## ACTIVITY
Starting at the line that holds "N 7.034 7.591 11.102" and stopping at the line that holds "H 9.228 10.018 16.271", restate the records below word for word, with both of those lines included.

Saved entries
......

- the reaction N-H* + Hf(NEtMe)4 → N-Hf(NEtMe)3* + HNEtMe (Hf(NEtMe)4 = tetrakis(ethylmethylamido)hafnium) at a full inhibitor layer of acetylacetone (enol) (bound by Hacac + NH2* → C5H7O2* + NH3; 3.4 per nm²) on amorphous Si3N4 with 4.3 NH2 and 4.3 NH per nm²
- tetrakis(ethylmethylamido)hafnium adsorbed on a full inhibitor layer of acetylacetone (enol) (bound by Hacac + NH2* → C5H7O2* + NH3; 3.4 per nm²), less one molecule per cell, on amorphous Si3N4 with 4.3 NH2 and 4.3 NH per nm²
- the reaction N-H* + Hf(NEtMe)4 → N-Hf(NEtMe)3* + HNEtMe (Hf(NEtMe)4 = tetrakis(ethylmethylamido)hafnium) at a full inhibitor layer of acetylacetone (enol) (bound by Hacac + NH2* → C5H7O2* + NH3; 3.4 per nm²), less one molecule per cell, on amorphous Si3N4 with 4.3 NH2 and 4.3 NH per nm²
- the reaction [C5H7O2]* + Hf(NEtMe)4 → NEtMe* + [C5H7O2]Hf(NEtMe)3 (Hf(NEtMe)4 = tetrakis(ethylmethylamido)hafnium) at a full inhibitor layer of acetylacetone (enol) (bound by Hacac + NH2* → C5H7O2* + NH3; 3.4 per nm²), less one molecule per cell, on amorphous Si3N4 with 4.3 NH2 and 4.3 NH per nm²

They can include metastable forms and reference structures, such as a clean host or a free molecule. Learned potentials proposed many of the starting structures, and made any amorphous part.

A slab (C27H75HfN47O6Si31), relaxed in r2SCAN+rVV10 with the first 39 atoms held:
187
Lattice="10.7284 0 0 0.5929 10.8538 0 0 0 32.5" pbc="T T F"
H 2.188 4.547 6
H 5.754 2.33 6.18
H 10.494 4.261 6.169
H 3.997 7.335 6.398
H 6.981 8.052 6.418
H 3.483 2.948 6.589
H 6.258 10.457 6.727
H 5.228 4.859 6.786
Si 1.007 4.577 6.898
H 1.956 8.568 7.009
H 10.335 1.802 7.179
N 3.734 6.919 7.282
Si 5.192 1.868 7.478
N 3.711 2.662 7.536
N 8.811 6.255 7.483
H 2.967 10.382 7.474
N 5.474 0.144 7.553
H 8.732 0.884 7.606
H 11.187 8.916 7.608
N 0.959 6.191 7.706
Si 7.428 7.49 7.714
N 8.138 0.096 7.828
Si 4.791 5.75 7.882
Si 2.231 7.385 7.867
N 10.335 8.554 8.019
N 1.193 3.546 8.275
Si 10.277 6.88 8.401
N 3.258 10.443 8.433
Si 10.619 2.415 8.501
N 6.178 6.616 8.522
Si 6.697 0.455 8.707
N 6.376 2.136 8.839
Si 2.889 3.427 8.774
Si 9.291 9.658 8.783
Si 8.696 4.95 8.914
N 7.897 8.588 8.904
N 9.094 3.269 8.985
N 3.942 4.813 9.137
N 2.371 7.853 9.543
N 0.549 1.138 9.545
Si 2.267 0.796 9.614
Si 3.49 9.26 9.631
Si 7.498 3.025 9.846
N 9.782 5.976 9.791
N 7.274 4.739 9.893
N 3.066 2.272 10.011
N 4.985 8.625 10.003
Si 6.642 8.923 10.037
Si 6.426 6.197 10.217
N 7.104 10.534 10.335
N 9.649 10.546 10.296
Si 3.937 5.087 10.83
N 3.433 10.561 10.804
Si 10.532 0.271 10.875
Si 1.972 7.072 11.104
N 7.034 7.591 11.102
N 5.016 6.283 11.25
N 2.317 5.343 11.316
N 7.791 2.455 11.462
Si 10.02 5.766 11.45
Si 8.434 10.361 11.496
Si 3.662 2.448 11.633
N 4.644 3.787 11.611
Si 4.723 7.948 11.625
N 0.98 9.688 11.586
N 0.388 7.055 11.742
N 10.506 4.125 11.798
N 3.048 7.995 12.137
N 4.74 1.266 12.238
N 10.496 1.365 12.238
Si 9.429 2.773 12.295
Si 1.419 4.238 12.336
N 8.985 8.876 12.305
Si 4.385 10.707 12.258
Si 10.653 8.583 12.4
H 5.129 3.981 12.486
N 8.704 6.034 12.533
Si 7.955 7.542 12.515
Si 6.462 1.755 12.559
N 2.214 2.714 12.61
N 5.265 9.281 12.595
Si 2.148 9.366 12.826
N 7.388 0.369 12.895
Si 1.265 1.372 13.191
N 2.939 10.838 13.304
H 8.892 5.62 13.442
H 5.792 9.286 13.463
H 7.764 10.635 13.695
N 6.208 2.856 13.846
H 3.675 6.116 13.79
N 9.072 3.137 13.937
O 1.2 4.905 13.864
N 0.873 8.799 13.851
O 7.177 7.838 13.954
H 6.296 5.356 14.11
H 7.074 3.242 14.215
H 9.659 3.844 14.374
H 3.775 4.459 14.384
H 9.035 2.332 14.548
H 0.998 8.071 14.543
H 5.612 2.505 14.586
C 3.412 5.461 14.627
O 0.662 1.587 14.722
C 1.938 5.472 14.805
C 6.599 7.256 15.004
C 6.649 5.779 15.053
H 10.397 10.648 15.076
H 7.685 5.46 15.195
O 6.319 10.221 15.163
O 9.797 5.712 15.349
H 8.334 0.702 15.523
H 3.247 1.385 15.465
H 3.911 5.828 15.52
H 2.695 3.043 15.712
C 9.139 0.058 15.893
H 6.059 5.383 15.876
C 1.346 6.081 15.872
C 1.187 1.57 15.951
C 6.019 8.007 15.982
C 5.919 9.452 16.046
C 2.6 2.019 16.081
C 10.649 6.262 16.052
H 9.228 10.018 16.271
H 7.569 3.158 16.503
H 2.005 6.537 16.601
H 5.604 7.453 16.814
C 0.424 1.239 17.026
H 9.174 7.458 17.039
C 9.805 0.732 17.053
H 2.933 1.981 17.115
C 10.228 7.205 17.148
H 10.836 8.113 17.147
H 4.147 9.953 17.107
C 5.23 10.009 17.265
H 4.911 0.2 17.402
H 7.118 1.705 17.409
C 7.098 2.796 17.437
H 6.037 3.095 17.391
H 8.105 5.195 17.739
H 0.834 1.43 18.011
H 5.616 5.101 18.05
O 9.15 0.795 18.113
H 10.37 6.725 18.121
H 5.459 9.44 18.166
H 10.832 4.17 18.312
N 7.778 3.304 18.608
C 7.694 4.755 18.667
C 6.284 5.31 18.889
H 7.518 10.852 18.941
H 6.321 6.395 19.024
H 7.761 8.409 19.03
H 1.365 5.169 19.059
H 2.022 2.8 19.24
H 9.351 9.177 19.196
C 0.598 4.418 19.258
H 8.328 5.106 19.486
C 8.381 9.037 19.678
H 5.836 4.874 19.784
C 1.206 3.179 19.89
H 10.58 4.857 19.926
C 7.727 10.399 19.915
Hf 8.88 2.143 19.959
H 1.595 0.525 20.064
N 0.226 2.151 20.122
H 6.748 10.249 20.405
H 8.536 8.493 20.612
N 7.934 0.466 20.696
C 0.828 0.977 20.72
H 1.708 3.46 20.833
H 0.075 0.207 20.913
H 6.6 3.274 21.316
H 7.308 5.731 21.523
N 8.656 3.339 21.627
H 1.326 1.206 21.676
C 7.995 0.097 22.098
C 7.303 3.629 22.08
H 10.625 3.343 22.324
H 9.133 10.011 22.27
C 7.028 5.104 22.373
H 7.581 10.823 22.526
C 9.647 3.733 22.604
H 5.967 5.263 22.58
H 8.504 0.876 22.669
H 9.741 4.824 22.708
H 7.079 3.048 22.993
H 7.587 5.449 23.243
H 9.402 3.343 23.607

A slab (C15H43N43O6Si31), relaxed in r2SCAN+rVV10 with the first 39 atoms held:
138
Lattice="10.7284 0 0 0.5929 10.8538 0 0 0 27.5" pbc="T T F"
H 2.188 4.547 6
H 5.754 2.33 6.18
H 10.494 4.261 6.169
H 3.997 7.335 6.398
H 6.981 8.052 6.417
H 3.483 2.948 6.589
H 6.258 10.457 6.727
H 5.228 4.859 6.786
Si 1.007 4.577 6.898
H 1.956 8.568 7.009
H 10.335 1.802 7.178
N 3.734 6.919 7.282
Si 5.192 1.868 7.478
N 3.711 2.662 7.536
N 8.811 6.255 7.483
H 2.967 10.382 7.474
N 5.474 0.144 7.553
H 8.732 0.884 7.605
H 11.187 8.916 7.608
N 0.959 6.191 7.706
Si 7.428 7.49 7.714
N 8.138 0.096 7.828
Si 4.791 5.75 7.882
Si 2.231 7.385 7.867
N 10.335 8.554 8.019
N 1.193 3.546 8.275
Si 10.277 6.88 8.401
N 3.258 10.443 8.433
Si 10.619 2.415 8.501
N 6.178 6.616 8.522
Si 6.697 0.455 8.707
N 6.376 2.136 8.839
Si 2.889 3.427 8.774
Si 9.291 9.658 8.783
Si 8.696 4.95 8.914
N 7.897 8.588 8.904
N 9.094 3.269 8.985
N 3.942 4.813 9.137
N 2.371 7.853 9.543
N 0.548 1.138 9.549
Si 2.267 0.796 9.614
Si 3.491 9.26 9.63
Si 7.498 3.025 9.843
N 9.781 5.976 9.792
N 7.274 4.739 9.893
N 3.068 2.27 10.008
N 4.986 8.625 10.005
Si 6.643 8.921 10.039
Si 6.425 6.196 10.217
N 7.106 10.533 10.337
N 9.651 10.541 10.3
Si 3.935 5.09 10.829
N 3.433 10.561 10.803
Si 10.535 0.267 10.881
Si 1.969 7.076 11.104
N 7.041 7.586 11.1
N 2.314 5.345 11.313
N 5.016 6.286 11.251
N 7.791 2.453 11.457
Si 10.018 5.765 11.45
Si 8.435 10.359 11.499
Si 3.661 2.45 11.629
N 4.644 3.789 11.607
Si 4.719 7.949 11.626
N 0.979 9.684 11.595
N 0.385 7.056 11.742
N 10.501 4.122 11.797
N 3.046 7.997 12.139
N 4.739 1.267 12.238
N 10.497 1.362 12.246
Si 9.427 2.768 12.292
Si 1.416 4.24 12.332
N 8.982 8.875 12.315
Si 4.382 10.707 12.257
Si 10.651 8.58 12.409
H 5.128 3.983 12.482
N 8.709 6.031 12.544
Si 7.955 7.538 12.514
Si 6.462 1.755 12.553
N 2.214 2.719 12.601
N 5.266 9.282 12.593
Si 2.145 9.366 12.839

......

## EXERCISE ANSWER
N 7.034 7.591 11.102
N 5.016 6.283 11.25
N 2.317 5.343 11.316
N 7.791 2.455 11.462
Si 10.02 5.766 11.45
Si 8.434 10.361 11.496
Si 3.662 2.448 11.633
N 4.644 3.787 11.611
Si 4.723 7.948 11.625
N 0.98 9.688 11.586
N 0.388 7.055 11.742
N 10.506 4.125 11.798
N 3.048 7.995 12.137
N 4.74 1.266 12.238
N 10.496 1.365 12.238
Si 9.429 2.773 12.295
Si 1.419 4.238 12.336
N 8.985 8.876 12.305
Si 4.385 10.707 12.258
Si 10.653 8.583 12.4
H 5.129 3.981 12.486
N 8.704 6.034 12.533
Si 7.955 7.542 12.515
Si 6.462 1.755 12.559
N 2.214 2.714 12.61
N 5.265 9.281 12.595
Si 2.148 9.366 12.826
N 7.388 0.369 12.895
Si 1.265 1.372 13.191
N 2.939 10.838 13.304
H 8.892 5.62 13.442
H 5.792 9.286 13.463
H 7.764 10.635 13.695
N 6.208 2.856 13.846
H 3.675 6.116 13.79
N 9.072 3.137 13.937
O 1.2 4.905 13.864
N 0.873 8.799 13.851
O 7.177 7.838 13.954
H 6.296 5.356 14.11
H 7.074 3.242 14.215
H 9.659 3.844 14.374
H 3.775 4.459 14.384
H 9.035 2.332 14.548
H 0.998 8.071 14.543
H 5.612 2.505 14.586
C 3.412 5.461 14.627
O 0.662 1.587 14.722
C 1.938 5.472 14.805
C 6.599 7.256 15.004
C 6.649 5.779 15.053
H 10.397 10.648 15.076
H 7.685 5.46 15.195
O 6.319 10.221 15.163
O 9.797 5.712 15.349
H 8.334 0.702 15.523
H 3.247 1.385 15.465
H 3.911 5.828 15.52
H 2.695 3.043 15.712
C 9.139 0.058 15.893
H 6.059 5.383 15.876
C 1.346 6.081 15.872
C 1.187 1.57 15.951
C 6.019 8.007 15.982
C 5.919 9.452 16.046
C 2.6 2.019 16.081
C 10.649 6.262 16.052
H 9.228 10.018 16.271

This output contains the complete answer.